What the task asks → Which lines of the entries contain the string "calculated"? Please find them and copy them.
*** Opening Data for review ***
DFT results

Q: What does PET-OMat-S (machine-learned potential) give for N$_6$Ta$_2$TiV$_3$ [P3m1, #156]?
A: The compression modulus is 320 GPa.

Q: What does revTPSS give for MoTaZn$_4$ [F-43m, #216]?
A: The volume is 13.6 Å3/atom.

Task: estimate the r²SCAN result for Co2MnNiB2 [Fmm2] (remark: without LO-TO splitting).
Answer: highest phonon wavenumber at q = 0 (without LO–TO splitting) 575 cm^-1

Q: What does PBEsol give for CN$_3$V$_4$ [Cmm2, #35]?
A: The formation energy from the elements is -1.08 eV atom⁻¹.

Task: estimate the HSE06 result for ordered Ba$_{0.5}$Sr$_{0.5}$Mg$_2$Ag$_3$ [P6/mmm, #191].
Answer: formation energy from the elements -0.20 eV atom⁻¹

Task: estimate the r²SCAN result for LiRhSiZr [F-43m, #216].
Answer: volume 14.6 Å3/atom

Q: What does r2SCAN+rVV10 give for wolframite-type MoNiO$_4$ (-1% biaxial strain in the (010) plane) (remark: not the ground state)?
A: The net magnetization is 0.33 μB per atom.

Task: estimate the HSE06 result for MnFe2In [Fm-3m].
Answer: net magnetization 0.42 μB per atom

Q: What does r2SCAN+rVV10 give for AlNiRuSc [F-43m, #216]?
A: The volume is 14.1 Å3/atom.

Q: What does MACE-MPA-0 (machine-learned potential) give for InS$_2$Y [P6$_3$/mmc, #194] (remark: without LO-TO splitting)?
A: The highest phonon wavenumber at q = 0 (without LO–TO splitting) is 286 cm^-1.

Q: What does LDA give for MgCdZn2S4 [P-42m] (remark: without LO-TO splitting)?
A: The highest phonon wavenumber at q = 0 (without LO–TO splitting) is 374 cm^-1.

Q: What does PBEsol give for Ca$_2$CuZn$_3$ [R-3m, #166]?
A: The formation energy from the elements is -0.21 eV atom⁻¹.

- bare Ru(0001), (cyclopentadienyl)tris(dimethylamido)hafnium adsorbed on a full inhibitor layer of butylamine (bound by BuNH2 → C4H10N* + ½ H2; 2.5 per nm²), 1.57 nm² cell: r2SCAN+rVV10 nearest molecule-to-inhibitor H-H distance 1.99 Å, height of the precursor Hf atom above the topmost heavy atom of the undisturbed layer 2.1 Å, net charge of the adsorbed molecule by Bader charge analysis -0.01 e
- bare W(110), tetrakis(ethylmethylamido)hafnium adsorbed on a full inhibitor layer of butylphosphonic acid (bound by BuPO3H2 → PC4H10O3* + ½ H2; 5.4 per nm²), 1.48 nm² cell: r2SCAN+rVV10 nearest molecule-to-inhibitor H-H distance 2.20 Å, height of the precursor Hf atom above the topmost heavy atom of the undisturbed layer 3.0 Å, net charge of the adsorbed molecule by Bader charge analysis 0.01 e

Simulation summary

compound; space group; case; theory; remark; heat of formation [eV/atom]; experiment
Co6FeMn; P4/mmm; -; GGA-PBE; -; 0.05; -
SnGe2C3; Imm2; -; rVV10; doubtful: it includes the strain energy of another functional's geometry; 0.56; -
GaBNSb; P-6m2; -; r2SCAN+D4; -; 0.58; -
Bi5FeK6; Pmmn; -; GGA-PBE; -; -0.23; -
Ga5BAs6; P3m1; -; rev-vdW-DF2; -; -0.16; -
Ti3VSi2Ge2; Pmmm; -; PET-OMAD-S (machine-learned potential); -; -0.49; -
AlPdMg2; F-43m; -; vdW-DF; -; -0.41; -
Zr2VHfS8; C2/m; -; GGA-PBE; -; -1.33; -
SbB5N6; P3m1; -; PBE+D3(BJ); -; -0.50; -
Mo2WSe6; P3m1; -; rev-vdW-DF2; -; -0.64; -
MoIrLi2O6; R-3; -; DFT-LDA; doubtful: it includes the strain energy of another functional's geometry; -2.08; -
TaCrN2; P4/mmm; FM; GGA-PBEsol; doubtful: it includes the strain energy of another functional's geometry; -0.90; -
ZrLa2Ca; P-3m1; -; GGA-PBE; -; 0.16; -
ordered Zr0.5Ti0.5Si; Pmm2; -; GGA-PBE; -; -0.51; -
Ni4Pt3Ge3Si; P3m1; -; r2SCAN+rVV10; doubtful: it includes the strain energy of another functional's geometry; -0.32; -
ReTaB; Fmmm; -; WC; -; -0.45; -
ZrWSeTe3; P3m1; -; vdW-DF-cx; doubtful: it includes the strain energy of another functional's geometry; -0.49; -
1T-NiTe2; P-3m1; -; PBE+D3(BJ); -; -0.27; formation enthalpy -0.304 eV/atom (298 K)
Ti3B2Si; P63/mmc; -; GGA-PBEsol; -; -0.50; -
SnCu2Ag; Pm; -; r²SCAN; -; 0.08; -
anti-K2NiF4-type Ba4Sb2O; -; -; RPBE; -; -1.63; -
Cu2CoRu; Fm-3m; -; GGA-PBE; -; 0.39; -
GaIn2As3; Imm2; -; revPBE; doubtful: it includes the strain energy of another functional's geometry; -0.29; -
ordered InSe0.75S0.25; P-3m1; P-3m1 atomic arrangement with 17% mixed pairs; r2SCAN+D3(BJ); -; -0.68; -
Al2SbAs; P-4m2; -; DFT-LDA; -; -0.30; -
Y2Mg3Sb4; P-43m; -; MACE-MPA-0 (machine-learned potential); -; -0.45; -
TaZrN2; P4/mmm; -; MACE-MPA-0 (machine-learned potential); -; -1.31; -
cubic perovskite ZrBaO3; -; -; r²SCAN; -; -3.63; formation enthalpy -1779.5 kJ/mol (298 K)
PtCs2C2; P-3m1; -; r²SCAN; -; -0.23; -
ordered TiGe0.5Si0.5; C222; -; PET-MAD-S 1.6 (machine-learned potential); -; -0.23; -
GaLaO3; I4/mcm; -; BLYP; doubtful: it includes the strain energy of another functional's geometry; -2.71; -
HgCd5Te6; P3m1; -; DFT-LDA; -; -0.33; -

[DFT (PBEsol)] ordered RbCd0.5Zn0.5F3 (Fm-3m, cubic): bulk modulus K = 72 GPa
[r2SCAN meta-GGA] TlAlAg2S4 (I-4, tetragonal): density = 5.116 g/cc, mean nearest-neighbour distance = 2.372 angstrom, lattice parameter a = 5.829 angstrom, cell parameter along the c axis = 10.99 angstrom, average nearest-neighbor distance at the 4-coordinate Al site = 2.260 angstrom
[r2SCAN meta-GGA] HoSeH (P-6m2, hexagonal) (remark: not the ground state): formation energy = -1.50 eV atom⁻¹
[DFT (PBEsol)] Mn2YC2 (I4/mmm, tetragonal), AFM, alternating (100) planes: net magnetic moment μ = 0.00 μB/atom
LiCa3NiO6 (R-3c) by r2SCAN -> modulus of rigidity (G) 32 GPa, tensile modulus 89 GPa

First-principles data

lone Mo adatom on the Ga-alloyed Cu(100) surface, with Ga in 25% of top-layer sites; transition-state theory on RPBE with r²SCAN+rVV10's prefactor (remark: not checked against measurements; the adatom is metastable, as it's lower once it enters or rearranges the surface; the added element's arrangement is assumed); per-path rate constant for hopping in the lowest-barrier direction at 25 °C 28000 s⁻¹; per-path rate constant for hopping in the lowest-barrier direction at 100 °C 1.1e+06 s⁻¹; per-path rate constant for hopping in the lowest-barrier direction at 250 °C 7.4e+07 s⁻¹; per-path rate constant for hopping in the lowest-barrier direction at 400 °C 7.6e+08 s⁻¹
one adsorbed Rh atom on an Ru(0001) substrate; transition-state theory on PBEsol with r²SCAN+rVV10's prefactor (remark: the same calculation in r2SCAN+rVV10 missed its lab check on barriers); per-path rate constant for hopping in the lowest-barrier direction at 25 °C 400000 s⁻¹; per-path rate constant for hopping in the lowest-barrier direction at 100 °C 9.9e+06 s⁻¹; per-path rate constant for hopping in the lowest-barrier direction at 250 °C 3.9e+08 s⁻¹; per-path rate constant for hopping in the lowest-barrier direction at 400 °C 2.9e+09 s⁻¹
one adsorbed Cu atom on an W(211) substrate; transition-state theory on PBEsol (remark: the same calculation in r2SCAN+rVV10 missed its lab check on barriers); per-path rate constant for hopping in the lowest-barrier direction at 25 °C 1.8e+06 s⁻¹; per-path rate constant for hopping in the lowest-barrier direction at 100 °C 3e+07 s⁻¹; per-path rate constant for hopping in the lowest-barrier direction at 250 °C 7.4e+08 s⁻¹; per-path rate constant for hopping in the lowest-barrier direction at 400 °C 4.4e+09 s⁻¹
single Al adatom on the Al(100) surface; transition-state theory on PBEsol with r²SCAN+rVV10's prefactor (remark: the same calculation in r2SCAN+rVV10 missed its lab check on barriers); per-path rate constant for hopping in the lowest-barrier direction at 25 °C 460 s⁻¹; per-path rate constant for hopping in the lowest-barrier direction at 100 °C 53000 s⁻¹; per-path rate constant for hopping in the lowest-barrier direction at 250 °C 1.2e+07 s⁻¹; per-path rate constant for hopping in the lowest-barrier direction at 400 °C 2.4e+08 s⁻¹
*** Closing Data for review ***
*** Opening Data for review ***
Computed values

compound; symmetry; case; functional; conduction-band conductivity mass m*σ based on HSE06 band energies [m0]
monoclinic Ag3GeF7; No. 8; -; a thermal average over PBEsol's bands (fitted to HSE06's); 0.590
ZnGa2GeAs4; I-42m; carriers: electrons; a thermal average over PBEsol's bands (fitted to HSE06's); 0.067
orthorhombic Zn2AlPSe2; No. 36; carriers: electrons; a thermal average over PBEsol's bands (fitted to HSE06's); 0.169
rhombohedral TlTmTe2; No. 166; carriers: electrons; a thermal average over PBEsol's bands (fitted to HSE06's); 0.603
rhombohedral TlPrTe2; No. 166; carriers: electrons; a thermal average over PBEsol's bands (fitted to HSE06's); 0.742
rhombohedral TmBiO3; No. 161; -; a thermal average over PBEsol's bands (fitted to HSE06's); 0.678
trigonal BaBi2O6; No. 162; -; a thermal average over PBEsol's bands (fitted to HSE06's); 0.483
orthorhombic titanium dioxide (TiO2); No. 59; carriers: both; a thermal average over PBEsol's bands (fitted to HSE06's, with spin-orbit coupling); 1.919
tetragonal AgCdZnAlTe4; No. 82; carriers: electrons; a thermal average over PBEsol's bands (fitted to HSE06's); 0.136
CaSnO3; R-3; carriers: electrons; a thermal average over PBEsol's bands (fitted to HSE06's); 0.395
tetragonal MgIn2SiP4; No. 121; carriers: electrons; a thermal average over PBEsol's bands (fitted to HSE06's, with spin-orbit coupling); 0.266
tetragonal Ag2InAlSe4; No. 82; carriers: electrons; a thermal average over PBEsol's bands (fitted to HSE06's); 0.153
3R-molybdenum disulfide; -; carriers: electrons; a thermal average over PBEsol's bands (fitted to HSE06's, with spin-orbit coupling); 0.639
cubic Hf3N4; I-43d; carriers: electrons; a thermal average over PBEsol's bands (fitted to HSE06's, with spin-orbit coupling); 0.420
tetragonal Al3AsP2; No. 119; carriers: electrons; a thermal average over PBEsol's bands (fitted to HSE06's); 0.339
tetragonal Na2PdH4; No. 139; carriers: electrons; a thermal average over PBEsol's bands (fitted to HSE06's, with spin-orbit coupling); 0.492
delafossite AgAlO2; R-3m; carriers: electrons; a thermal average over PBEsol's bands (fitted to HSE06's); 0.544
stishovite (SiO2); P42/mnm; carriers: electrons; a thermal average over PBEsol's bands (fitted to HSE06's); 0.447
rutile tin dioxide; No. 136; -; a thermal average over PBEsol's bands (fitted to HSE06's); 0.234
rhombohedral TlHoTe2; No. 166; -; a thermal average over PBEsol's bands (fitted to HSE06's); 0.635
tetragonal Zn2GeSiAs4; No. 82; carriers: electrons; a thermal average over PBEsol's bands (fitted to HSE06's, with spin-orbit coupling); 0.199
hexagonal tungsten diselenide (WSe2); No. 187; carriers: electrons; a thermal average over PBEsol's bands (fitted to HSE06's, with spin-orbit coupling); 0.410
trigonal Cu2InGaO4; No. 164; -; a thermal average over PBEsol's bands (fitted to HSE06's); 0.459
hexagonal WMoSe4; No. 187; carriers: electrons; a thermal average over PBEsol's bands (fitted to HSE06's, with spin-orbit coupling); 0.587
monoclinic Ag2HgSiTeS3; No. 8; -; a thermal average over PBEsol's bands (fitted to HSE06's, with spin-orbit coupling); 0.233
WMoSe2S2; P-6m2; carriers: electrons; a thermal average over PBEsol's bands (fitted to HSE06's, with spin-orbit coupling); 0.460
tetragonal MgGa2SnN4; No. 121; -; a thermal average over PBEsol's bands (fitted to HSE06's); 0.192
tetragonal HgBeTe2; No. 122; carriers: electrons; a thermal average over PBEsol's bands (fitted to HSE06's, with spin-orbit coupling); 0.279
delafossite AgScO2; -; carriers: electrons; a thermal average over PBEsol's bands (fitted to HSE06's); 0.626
*** Closing Data for review ***
*** Opening Data for review ***
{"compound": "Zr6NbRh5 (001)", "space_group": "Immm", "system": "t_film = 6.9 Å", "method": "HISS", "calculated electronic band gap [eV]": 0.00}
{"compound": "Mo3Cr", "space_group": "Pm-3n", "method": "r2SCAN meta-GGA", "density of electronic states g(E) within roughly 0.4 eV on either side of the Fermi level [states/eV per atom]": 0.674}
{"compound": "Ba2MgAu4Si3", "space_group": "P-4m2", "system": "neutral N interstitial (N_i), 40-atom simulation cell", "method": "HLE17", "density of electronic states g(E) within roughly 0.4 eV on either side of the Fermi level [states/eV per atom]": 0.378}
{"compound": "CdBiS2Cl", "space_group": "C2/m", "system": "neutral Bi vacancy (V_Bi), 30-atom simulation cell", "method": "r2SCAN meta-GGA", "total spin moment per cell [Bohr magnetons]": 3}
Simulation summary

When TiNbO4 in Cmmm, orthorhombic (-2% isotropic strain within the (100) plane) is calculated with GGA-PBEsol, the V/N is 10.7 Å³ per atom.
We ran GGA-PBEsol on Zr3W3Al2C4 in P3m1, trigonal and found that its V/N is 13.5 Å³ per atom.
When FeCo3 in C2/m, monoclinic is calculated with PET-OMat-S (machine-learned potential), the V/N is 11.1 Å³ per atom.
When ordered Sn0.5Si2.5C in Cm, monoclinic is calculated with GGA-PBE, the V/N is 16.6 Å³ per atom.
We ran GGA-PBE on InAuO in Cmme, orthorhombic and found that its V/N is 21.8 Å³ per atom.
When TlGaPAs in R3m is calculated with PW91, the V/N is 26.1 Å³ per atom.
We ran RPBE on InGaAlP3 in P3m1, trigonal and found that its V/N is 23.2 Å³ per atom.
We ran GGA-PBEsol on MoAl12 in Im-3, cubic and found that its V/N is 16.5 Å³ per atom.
*** Closing Data for review ***
Solution for this exercise →
{"compound": "Zr6NbRh5 (001)", "space_group": "Immm", "system": "t_film = 6.9 Å", "method": "HISS", "calculated electronic band gap [eV]": 0.00}
When TiNbO4 in Cmmm, orthorhombic (-2% isotropic strain within the (100) plane) is calculated with GGA-PBEsol, the V/N is 10.7 Å³ per atom.
When FeCo3 in C2/m, monoclinic is calculated with PET-OMat-S (machine-learned potential), the V/N is 11.1 Å³ per atom.
When ordered Sn0.5Si2.5C in Cm, monoclinic is calculated with GGA-PBE, the V/N is 16.6 Å³ per atom.
When TlGaPAs in R3m is calculated with PW91, the V/N is 26.1 Å³ per atom.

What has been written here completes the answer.